*What is required*.
The answer must be every line of the records below that contains the word "cubic", copied out.

Material for this task below:

Task: estimate the ML-r2SCAN+rVV10 result for rhombohedral In<sub>2</sub>Ga<sub>2</sub>Te<sub>3</sub> (R-3m, no. 166).
Answer: F<sub>vib</sub> including zero-point energy at 100 K 7.0 meV/atom

Q: What does ML-r2SCAN meta-GGA give for trigonal Er<sub>2</sub>O<sub>2</sub>(CN<sub>2</sub>) (P-3m1, no. 164)?
A: The F<sub>vib</sub> including zero-point energy at 100 K is 83.6 meV/atom.

Q: What does ML-r2SCAN meta-GGA give for monoclinic NaMoO<sub>3</sub>F (P2<sub>1</sub>/m, no. 11)?
A: The F<sub>vib</sub> including zero-point energy at 100 K is 62.5 meV/atom.

Task: estimate the ML-r2SCAN meta-GGA result for orthorhombic Mg<sub>8</sub>Hg<sub>7</sub>Se<sub>14</sub>S (Amm2, no. 38).
Answer: F<sub>vib</sub> including zero-point energy at 100 K 18.2 meV/atom

Task: estimate the ML-r2SCAN meta-GGA result for orthorhombic K<sub>2</sub>CdH<sub>4</sub> (Pnma, no. 62).
Answer: F<sub>vib</sub> including zero-point energy at 100 K 89.9 meV/atom

Q: What does ML-r2SCAN meta-GGA give for Ba2AlSn3 (Pmma)?
A: The F<sub>vib</sub> including zero-point energy at 100 K is 10.5 meV/atom.

Task: estimate the ML-r2SCAN meta-GGA result for cubic La<sub>5</sub>YTe<sub>4</sub>Rh<sub>2</sub> (Pm-3m, no. 221).
Answer: F<sub>vib</sub> including zero-point energy at 100 K 8.7 meV/atom

Q: What does ML-r2SCAN meta-GGA give for tetragonal Ca<sub>2</sub>Y<sub>2</sub>Zr<sub>4</sub>SnN<sub>10</sub> (P4, no. 75)?
A: The F<sub>vib</sub> including zero-point energy at 100 K is 60.9 meV/atom.

Task: estimate the ML-r2SCAN meta-GGA result for monoclinic NiTe<sub>2</sub>O<sub>5</sub> (P2<sub>1</sub>/c, no. 14).
Answer: F<sub>vib</sub> including zero-point energy at 100 K 60.8 meV/atom

Q: What does ML-r2SCAN+rVV10 give for orthorhombic ordered Hg<sub>0.5</sub>Zn<sub>0.5</sub>S (Pmn2<sub>1</sub>, no. 31)?
A: The F<sub>vib</sub> including zero-point energy at 100 K is 25.5 meV/atom.

Task: estimate the ML-r2SCAN+rVV10 result for rhombohedral SrSn<sub>2</sub>P<sub>2</sub> (R-3m, no. 166).
Answer: F<sub>vib</sub> including zero-point energy at 100 K 23.7 meV/atom

Q: What does ML-r2SCAN+U give for monoclinic Mn<sub>2</sub>CrO<sub>3</sub>(PO<sub>4</sub>) (Cm, no. 8)?
A: The F<sub>vib</sub> including zero-point energy at 100 K is 81.8 meV/atom.

Task: estimate the ML-r2SCAN meta-GGA result for triclinic Ba<sub>24</sub>Sr<sub>11</sub>VO<sub>36</sub> (P1, no. 1).
Answer: F<sub>vib</sub> including zero-point energy at 100 K 31.5 meV/atom

Q: What does ML-r2SCAN+rVV10 give for NaMg3TlI8 (C2/m)?
A: The F<sub>vib</sub> including zero-point energy at 100 K is 6.5 meV/atom.

Task: estimate the ML-r2SCAN+U result for orthorhombic CrS (Cccm, no. 66).
Answer: F<sub>vib</sub> including zero-point energy at 100 K 38.6 meV/atom

Task: estimate the ML-r2SCAN meta-GGA result for RbLaS4 (#125).
Answer: F<sub>vib</sub> including zero-point energy at 100 K 27.6 meV/atom

Q: What does ML-r2SCAN meta-GGA give for Ni5S8 (C2/m)?
A: The F<sub>vib</sub> including zero-point energy at 100 K is 44.8 meV/atom.

Task: estimate the ML-r2SCAN+U result for monoclinic ScAsO<sub>4</sub> (P2<sub>1</sub>/c, no. 14).
Answer: F<sub>vib</sub> including zero-point energy at 100 K 75.4 meV/atom

Task: estimate the ML-r2SCAN+U result for rhombohedral Mg<sub>2</sub>AlTaO<sub>6</sub> (R3, no. 146).
Answer: F<sub>vib</sub> including zero-point energy at 100 K 75.7 meV/atom

Task: estimate the ML-r2SCAN+rVV10 result for rhombohedral CeHSeBr (R3m, no. 160).
Answer: F<sub>vib</sub> including zero-point energy at 100 K 55.6 meV/atom

Q: What does ML-r2SCAN meta-GGA give for orthorhombic RbGa<sub>9</sub>Co<sub>3</sub> (Fddd, no. 70)?
A: The F<sub>vib</sub> including zero-point energy at 100 K is 23.6 meV/atom.

Q: What does ML-r2SCAN+U give for monoclinic Mg<sub>2</sub>Mn<sub>2</sub>TiO<sub>8</sub> (C2/m, no. 12)?
A: The F<sub>vib</sub> including zero-point energy at 100 K is 77.0 meV/atom.

Q: What does ML-r2SCAN meta-GGA give for V3Ge (P63/mmc)?
A: The F<sub>vib</sub> including zero-point energy at 100 K is 37.5 meV/atom.

Task: estimate the ML-r2SCAN meta-GGA result for Ag2In12ErCa3I4 (#166).
Answer: F<sub>vib</sub> including zero-point energy at 100 K 6.0 meV/atom

Q: What does ML-r2SCAN meta-GGA give for orthorhombic CaTi<sub>2</sub>O<sub>5</sub> (Pbam, no. 55)?
A: The F<sub>vib</sub> including zero-point energy at 100 K is 69.1 meV/atom.

Q: What does ML-r2SCAN meta-GGA give for monoclinic Cu<sub>3</sub>TaTeSe<sub>2</sub>S (Cm, no. 8)?
A: The F<sub>vib</sub> including zero-point energy at 100 K is 24.1 meV/atom.

Task: estimate the ML-r2SCAN meta-GGA result for cubic BaN (Fm-3m, no. 225).
Answer: F<sub>vib</sub> including zero-point energy at 100 K 30.2 meV/atom

Q: What does ML-r2SCAN meta-GGA give for monoclinic PrY<sub>3</sub>Te<sub>6</sub> (P2<sub>1</sub>/m, no. 11)?
A: The F<sub>vib</sub> including zero-point energy at 100 K is 11.9 meV/atom.

Task: estimate the ML-r2SCAN+rVV10 result for tetragonal Sn<sub>5</sub>Hg<sub>3</sub>Sb<sub>7</sub>As<sub>3</sub> (I-42d, no. 122).
Answer: F<sub>vib</sub> including zero-point energy at 100 K 9.7 meV/atom

Q: What does ML-r2SCAN+rVV10 give for tetragonal GeAs<sub>2</sub>Se<sub>5</sub> (P4/mmm, no. 123)?
A: The F<sub>vib</sub> including zero-point energy at 100 K is 15.5 meV/atom.

Task: estimate the ML-r2SCAN+rVV10 result for tetragonal HgGa<sub>2</sub>Te<sub>4</sub> (I-4, no. 82).
Answer: F<sub>vib</sub> including zero-point energy at 100 K 11.9 meV/atom

Task: estimate the ML-r2SCAN meta-GGA result for cubic ScCo<sub>3</sub> (Pm-3m, no. 221).
Answer: F<sub>vib</sub> including zero-point energy at 100 K 30.2 meV/atom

End of Material for this task.

*Result of this exercise*.
Task: estimate the ML-r2SCAN meta-GGA result for cubic La<sub>5</sub>YTe<sub>4</sub>Rh<sub>2</sub> (Pm-3m, no. 221).
Task: estimate the ML-r2SCAN meta-GGA result for cubic BaN (Fm-3m, no. 225).
Task: estimate the ML-r2SCAN meta-GGA result for cubic ScCo<sub>3</sub> (Pm-3m, no. 221).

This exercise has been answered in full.